To do: For each record that follows, write out an identical copy.

Provided material:
S 7.92 -1.372 5.801
Cd 5.706 5.536 6.001
Cd 6.037 -5.809 6.24
Cd 5.902 -0.102 6.388
S 10.347 1.24 7.006
S 4.006 -1.623 7.096
S 4.026 3.939 7.279
Li 8.487 -2.919 7.526
Li 2.225 -0.03 7.501
Li 8.505 2.828 7.539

Solution for this task:
S 7.92 -1.372 5.801
Cd 5.706 5.536 6.001
Cd 6.037 -5.809 6.24
Cd 5.902 -0.102 6.388
S 10.347 1.24 7.006
S 4.006 -1.623 7.096
S 4.026 3.939 7.279
Li 8.487 -2.919 7.526
Li 2.225 -0.03 7.501
Li 8.505 2.828 7.539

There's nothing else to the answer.